* **What is needed**
Each line of the data should be repeated precisely.

────────────────

Calculated properties

Task: estimate the DD-RSH-CAM result for antiperovskite Li₃SeH (under biaxial strain of +1% in the (111) plane, other dimensions fixed).
Answer: calculated VBM–CBM gap 4.97 eV

Q: What does PBEsol+DMFT give for MgNi4Sb2 [R-3m]?
A: The calculated VBM–CBM gap is 0.00 eV.

Q: What does r²SCAN give for Lu₂Cu₂SrPbS₆ [Amm2, No. 38] (under uniaxial strain of -0.75% in the [100] direction)?
A: The calculated VBM–CBM gap is 1.86 eV.

Task: estimate the WC result for intermetallic ReFe [C2/m, No. 12].
Answer: calculated VBM–CBM gap 0.00 eV

Task: estimate the HSE result for GeSc₂S₄ [C2/m, No. 12] (keeping the GeIn₂S₄ lattice).
Answer: calculated VBM–CBM gap 1.36 eV

Q: What does HSEsol give for Hg₂ZnTe₃ (mercury zinc telluride) [I4/mmm, No. 139]?
A: The calculated VBM–CBM gap is 0.00 eV.

Q: What does HSE06+D3 give for BiN₂F₅ [Immm, No. 71] (+1.5% biaxial strain parallel to (100))?
A: The calculated VBM–CBM gap is 4.49 eV.

Q: What does HSE give for ZrMoSe₂Te₂ [P3̄m1, No. 164] (keeping the HfZrSe₂Te₂ lattice)?
A: The calculated VBM–CBM gap is 0.00 eV.

Q: What does N12 give for Ti₂Ge₃ (titanium germanide) [C2/m, No. 12]?
A: The calculated VBM–CBM gap is 0.00 eV.

Q: What does HISS give for bcc argon?
A: The calculated VBM–CBM gap is 11.07 eV.
As measured, Ar (solid) has a band gap of 14.2 eV (between occupied and unoccupied single-particle bands).

Task: estimate the M06-SX result for Cd2Hg4Se3S3 [P1].
Answer: calculated VBM–CBM gap 0.77 eV

Task: estimate the HSE06+D3(BJ) result for Nb₂Se (niobium selenide) [P4/nmm, No. 129].
Answer: calculated VBM–CBM gap 0.00 eV

Task: estimate the GW (G₀W₀@PBE) result for phosphorus pentachloride (PCl₅) [P2₁/c, No. 14].
Answer: calculated VBM–CBM gap 5.28 eV

Q: What does HSE give for CdIn2GeP4 [I-42m] (on the lattice of CdIn2GeAs4)?
A: The calculated VBM–CBM gap is 0.81 eV.

Q: What does BEEF-vdW give for LaPtAs (lanthanum platinum arsenide) [I4₁md, No. 109]?
A: The calculated VBM–CBM gap is 0.00 eV.

Q: What does mBEEF give for In₂BSbAs₂ [Imm2, No. 44] (under uniaxial strain of +1% in the [100] direction)?
A: The calculated VBM–CBM gap is 0.00 eV.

────────────────

* **Solution for this task**
Calculated properties

Task: estimate the DD-RSH-CAM result for antiperovskite Li₃SeH (under biaxial strain of +1% in the (111) plane, other dimensions fixed).
Answer: calculated VBM–CBM gap 4.97 eV

Q: What does PBEsol+DMFT give for MgNi4Sb2 [R-3m]?
A: The calculated VBM–CBM gap is 0.00 eV.

Q: What does r²SCAN give for Lu₂Cu₂SrPbS₆ [Amm2, No. 38] (under uniaxial strain of -0.75% in the [100] direction)?
A: The calculated VBM–CBM gap is 1.86 eV.

Task: estimate the WC result for intermetallic ReFe [C2/m, No. 12].
Answer: calculated VBM–CBM gap 0.00 eV

Task: estimate the HSE result for GeSc₂S₄ [C2/m, No. 12] (keeping the GeIn₂S₄ lattice).
Answer: calculated VBM–CBM gap 1.36 eV

Q: What does HSEsol give for Hg₂ZnTe₃ (mercury zinc telluride) [I4/mmm, No. 139]?
A: The calculated VBM–CBM gap is 0.00 eV.

Q: What does HSE06+D3 give for BiN₂F₅ [Immm, No. 71] (+1.5% biaxial strain parallel to (100))?
A: The calculated VBM–CBM gap is 4.49 eV.

Q: What does HSE give for ZrMoSe₂Te₂ [P3̄m1, No. 164] (keeping the HfZrSe₂Te₂ lattice)?
A: The calculated VBM–CBM gap is 0.00 eV.

Q: What does N12 give for Ti₂Ge₃ (titanium germanide) [C2/m, No. 12]?
A: The calculated VBM–CBM gap is 0.00 eV.

Q: What does HISS give for bcc argon?
A: The calculated VBM–CBM gap is 11.07 eV.
As measured, Ar (solid) has a band gap of 14.2 eV (between occupied and unoccupied single-particle bands).

Task: estimate the M06-SX result for Cd2Hg4Se3S3 [P1].
Answer: calculated VBM–CBM gap 0.77 eV

Task: estimate the HSE06+D3(BJ) result for Nb₂Se (niobium selenide) [P4/nmm, No. 129].
Answer: calculated VBM–CBM gap 0.00 eV

Task: estimate the GW (G₀W₀@PBE) result for phosphorus pentachloride (PCl₅) [P2₁/c, No. 14].
Answer: calculated VBM–CBM gap 5.28 eV

Q: What does HSE give for CdIn2GeP4 [I-42m] (on the lattice of CdIn2GeAs4)?
A: The calculated VBM–CBM gap is 0.81 eV.

Q: What does BEEF-vdW give for LaPtAs (lanthanum platinum arsenide) [I4₁md, No. 109]?
A: The calculated VBM–CBM gap is 0.00 eV.

Q: What does mBEEF give for In₂BSbAs₂ [Imm2, No. 44] (under uniaxial strain of +1% in the [100] direction)?
A: The calculated VBM–CBM gap is 0.00 eV.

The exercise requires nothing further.